Requirement: Two lines in the listing below mark the span: one contains "methylated a-SiO2, 2.8" and one contains "aqueous-phase Ge–Ge cleavage". Reproduce both of them and everything between, exactly.

Entries supplied:
DFT results

Crystal, Symmetry, Case, Theory, Remark, Result
Sb in place of one Rh atom in the top plane of the Rh(110) surface, -, -, RPBE on rescaled rev-vdW-DF2 geometries, the same calculation in rev-vdW-DF2 missed its lab check on pure metals, ΔE for host + SbH3(g) → host with Sb in place of one Rh + 3/2 H2(g) + Rh(s) -3.27 eV; energy change on moving the impurity to this site from an equivalent site 5.2 Å below the surface -1.89 eV
cleavage of the CH2–H bond in gas-phase CH3, -, -, ωB97M-V//ωB97X-D3(BJ), not checked against measurements, bond dissociation energy D_0 4.71 eV
Mo3Al, Pm-3n, Cl_i diffusion, RPBE + harmonic transition-state theory on rescaled r²SCAN geometries and vibrations, "not checked against measurements; most of the impurity would be trapped at vacancies, so a measured diffusivity would be lower", common logarithm of the diffusion constant in m² s⁻¹ at 100 °C -10.5; common logarithm of the diffusion constant in m² s⁻¹ at 400 °C -8.7; common logarithm of the diffusion constant in m² s⁻¹ at 800 °C -7.9; diffusion activation energy Q (from the slope of the Arrhenius plot at 400 °C) 0.30 eV; log₁₀ of the diffusivity prefactor in m²/s at 400 °C -6.4
CH3NCH2 adsorbed on Si-terminated C49-TiSi2(021) (axes a < c < b), -, -, detailed balance with unit sticking on r²SCAN+rVV10//rev-vdW-DF2, the same calculation in rev-vdW-DF2 missed its lab check on binding energies, log10(kd/s⁻¹) for desorption at 200 °C -1.1; log10(kd/s⁻¹) for desorption at 300 °C 2.2; log10(kd/s⁻¹) for desorption at 400 °C 4.5
"Mo(NtBu)2(NMe2)2 adsorbed on hydroxylated anatase TiO2(001), with 4.7 terminal OH per nm²", -, "coverage 0.39 per nm², intact", r²SCAN+rVV10, the real surface's reconstruction is left out, "E_def,surf 1.80 eV; E(adsorbate in adsorbed geometry) − E(relaxed free adsorbate) 1.29 eV; adsorbate-slab interaction energy, excluding deformation energies -5.12 eV; E_ads,nl (nonlocal dispersion part of the adsorption energy) -1.17 eV"
Ta(NMe2)5 adsorbed on bare β-Ga2O3(010), -, "coverage 0.73 per nm², intact", ωB97M-V//r²SCAN+rVV10, "not checked against measurements; partly dissociated, with a bond stretched by over 18%; the surface is metastable, as it has a lower form; at best metastable, as a reacted form is lower in r2SCAN+rVV10", ΔE_ads (negative means binding) -3.66 eV
wurtzite AlN(0001) capacitor with short-circuited Ir(111) electrodes, -, "8 cation planes thick, fcc Ir strained to fit the film, abrupt single-domain model", self-consistent HSE06 on r²SCAN+rVV10 geometries, not checked against measurements; a hybrid is unreliable in the metal, out-of-plane electric field Ez inside the film (negative if antiparallel to P) 1.1 MV/cm
clean Pt(111) surface, -, "reaction SiMe2(NMe2)2 → SiMe2(NMe2)* + NMe2* (SiMe2(NMe2)2 = bis(dimethylamino)dimethylsilane), 1.07 nm² cell, gas at 10 Pa", transition-state theory on rev-vdW-DF2//r²SCAN+rVV10, "this method missed its lab check on sticking probabilities; its electronic state is in doubt; the product can fall back, so it assumes a further step that takes 1 s; with estimated vibrations", "base-10 logarithm of the per-site net rate in s⁻¹ at 150 °C, assuming no competing reactions 1.3; base-10 logarithm of the per-site net rate in s⁻¹ at 250 °C, assuming no competing reactions 1.3; base-10 logarithm of the per-site net rate in s⁻¹ at 350 °C, assuming no competing reactions -0.8; base-10 logarithm of the per-site net rate in s⁻¹ at 450 °C, assuming no competing reactions -3.1"
"model SiOCH: methylated a-SiO2, 2.8 Si-CH3 nm⁻², 1.4 OH nm⁻²", -, "pentakis(dimethylamido)tantalum adsorbed on a full inhibitor layer of acetic acid (bound by AcOH + OH* → C2H3O2* + H2O; 0.7 per nm²), 1.45 nm² cell, gas at 10 Pa", transition-state theory on rev-vdW-DF2//r²SCAN+rVV10, not checked against measurements; one patch of a glass that a learned potential made; the slab may have a lower form; with estimated vibrations, "log10(θ) at adsorption-desorption equilibrium for the intact molecule, 250 °C, reactions ignored -11.2"
aqueous-phase Ge–Ge cleavage reaction of GeH(GeH3)2-GeH3 (a cluster model for Ge) with HF, -, "3 further explicit waters, etchant at 1 mol/L, direct path with no adduct", LC-ωPBE-D3(BJ)/SMD//B3LYP-D4, this method missed its lab check; the change with temperature is unreliable; ωB97M-V's barriers for Ge and SiGe are far above those from measured etch rates, log10 of the pseudo-first-order Eyring rate constant per bond in s⁻¹ at 80 °C and 1 mol/L etchant -14.7
bare W(110), -, "reaction Ru(EtCp)2 → C14H17Ru* + H* (by C-H scission; Ru(EtCp)2 = bis(ethylcyclopentadienyl)ruthenium) at a full inhibitor layer of butylphosphonic acid (bound by BuPO3H2 → PC4H10O3* + ½ H2; 5.4 per nm²), less one molecule per cell,, 1.48 nm² cell", r²SCAN+rVV10, not checked against measurements; the reference layer relaxed to a lower form, reaction energy from the separated reactants to the adsorbed products 0.85 eV
gaseous ZrF2(NMe2)⁺, -, cation of: (dimethylamido)difluorozirconium, ωB97M-V//ωB97X-D3(BJ), -, ground-state multiplicity 1
a-In2O3, -, "O atom (neighbours In at 2.06 Å (which has 6 O), In at 2.07 Å (5 O), In at 2.23 Å (6 O)), defect-free, quenched sample 4, 1 eV broadening, energy scale calibrated to ZnO's measured peak", r²SCAN with half a core hole, such values missed their lab check; a learned potential made the glass, photon energy at which the O K-edge absorption cross section first reaches 0.25 Mb 531.03 eV; spectral centroid Ec of the oxygen K-edge absorption in the range 528 to 548 eV 538.21 eV; O K-edge XANES peak energy (peak 1 of 2) 533.8 eV; O K-edge XAS peak position (peak 2 of 2) 537.5 eV
monoclinic HfO2, P21/c, "F atom occupying an O lattice site paired with an interstitial H atom, charge -1, spin 1/2, on the O site with 3 Hf at a mean 2.08 Å, about C1 symmetry, nucleus: O with 4 Hf at 2.12 to 2.28 Å, 2.12 Å from the atom with the most spin", PBEsol on HSE06 geometries, this charge is never the stable one, "¹⁷O isotropic hyperfine coupling constant -1.93 MHz; oxygen-17 anisotropic hyperfine constant b, defined by A∥ = a + 2b -4.84 MHz; oxygen-17 quadrupole coupling constant (QCC) 0.53 MHz; net spin within the atom's Voronoi cell 0.071 electrons"
an O vacancy with added Cl near the interface of amorphous Al2O3 on bixbyite In2O3(001), -, 2.4 Å into the bixbyite In2O3 from interface 1, HSE06, one site in one model; not checked against measurements, "Eb(Cl) at constant q = +1 (vs. free Cl atom, Eb > 0 means bound) 2.80 eV; E_bind referenced to a free Cl atom (Fermi energy at the VBM of bixbyite-phase In2O3, positive if favorable) -0.06 eV; binding energy relative to an isolated Cl atom with the Fermi level at midgap of bixbyite In2O3 (positive = bound) 1.24 eV; binding energy with respect to free atomic chlorine for a Fermi level at the conduction-band edge of bixbyite-type In2O3 (positive means favourable) 2.54 eV"
hydroxylated m-ZrO2(-111) with 4.5 bridging OH/nm², -, "reaction OH* + aniline → NHPh* + H2O, 1.33 nm² cell", HSE06-D3(BJ)//r²SCAN+rVV10, r2SCAN+rVV10 missed its lab check on barriers, TS energy relative to separated reactants -1.37 eV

Output below:
"model SiOCH: methylated a-SiO2, 2.8 Si-CH3 nm⁻², 1.4 OH nm⁻²", -, "pentakis(dimethylamido)tantalum adsorbed on a full inhibitor layer of acetic acid (bound by AcOH + OH* → C2H3O2* + H2O; 0.7 per nm²), 1.45 nm² cell, gas at 10 Pa", transition-state theory on rev-vdW-DF2//r²SCAN+rVV10, not checked against measurements; one patch of a glass that a learned potential made; the slab may have a lower form; with estimated vibrations, "log10(θ) at adsorption-desorption equilibrium for the intact molecule, 250 °C, reactions ignored -11.2"
aqueous-phase Ge–Ge cleavage reaction of GeH(GeH3)2-GeH3 (a cluster model for Ge) with HF, -, "3 further explicit waters, etchant at 1 mol/L, direct path with no adduct", LC-ωPBE-D3(BJ)/SMD//B3LYP-D4, this method missed its lab check; the change with temperature is unreliable; ωB97M-V's barriers for Ge and SiGe are far above those from measured etch rates, log10 of the pseudo-first-order Eyring rate constant per bond in s⁻¹ at 80 °C and 1 mol/L etchant -14.7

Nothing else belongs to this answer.